From the records below, count the lines holding the string "band". Only the number is wanted.

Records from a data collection
[Start of section]

Sc<sub>3</sub>AlIn<sub>2</sub>N<sub>6</sub> [C2/m] | DFT (LDA) | average distance d<sub>avg</sub> from In to the 6 nearest atoms 2.276 Å | average distance d<sub>avg</sub> from Al to the 6 nearest atoms 2.143 Å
Computed values

| formula | space group | system | theory | theoretical band gap [eV] | expt. |
|---|---|---|---|---|---|
| SrNbNO2 | I4cm | +1% uniaxial strain along [110], other dimensions held | r2SCAN0 | 3.76 | unstrained SrNbNO2 (phase not stated): band gap 1.8 eV |
| zinc-blende CdTe | F-43m | +2% biaxial strain in the (110) plane | DFT (r2SCAN) | 0.97 | unstrained CdTe (cubic, F-43m): band gap 1.44 eV (direct) |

Calculations on a (100)-oriented tetragonal AlHf4P surface (No. 97) (6.5-Å-thick slab) with r²SCAN yield a work function of 3.13 eV. Calculations on a film with its surfaces parallel to the (100) planes of CuPt2Hf (~8 Å slab cut parallel to {110} of the tetragonal parent structure, with Ag occupying the outermost Cu sites) with HSE yield a work function of 4.52 eV. Calculations on a (11-20)-oriented rhombohedral Al4PtRu3 surface (No. 166) (10.5-Å-thick slab) with rVV10 yield a work function of 4.92 eV. Calculations on a (100) film of YPdAs (about 14 Å thick (on the ordered crystal's own axes), with Lu for the outermost Y) with HSEsol (remark: doubtful: this k-mesh is coarse for a metal) yield a work function of 2.52 eV. Calculations on a film with its surfaces parallel to the (110) planes of Al3Rh2Nb (thickness ≈ 8 Å, indices referred to the ordered cell, Cu substituted for the outermost Al) with HSE yield a work function of 4.45 eV. Calculations on the (100) surface of Zr2MoGe2 (P4/mbm) (13.6 Å film) with vdW-DF3-opt2 yield a work function of 4.18 eV. With HSE, we obtain for a (001)-oriented orthorhombic AlTa3 surface (No. 63) (9.3-Å-thick slab) a work function of 4.94 eV. Calculations on the (010) surface of Ba4TeI4 (C2/m) (7.3 Å film) with BEEF-vdW yield a work function of 2.62 eV. With GGA-PBEsol, we obtain for a (110) film of TaAu2Cu (about 8 Å thick, with Ag for the outermost Au) a work function of 4.38 eV. With MS-B86bl, we obtain for a (10-10)-oriented hexagonal Al3AuRh2Zr3 surface (No. 189) (6.3-Å-thick slab) a work function of 3.78 eV. Calculations on a film with its surfaces parallel to the (100) planes of PtLa3Te2 (thickness ≈ 9 Å, indices referred to the ordered cell, S substituted for the outermost Te) with HISS yield a work function of 2.74 eV. With HSE, we obtain for a (001)-oriented tetragonal CsF2 surface (No. 139) (10.7-Å-thick slab) a work function of 7.49 eV. With GGA-PBEsol, we obtain for a film with its surfaces parallel to the (010) planes of BiRh6Mg5 (film thickness ~13 Å, {110}-oriented with respect to the parent cubic axes, Li in place of the outermost Mg) a work function of 4.20 eV. With r2SCAN+SOC, we obtain for a (110)-oriented cubic Zn2AgLa surface (No. 225) (9.7-Å-thick slab) a work function of 3.50 eV. Calculations on a (100)-oriented monoclinic Cu5Ru surface (No. 12) (15.4-Å-thick slab) with GGA-PBEsol yield a work function of 4.85 eV. Calculations on a (001) film of InVO4 (about 7 Å thick, with S for the outermost O) with GGA-PBEsol yield a work function of 5.24 eV.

[End of section]

* _Response below_:
3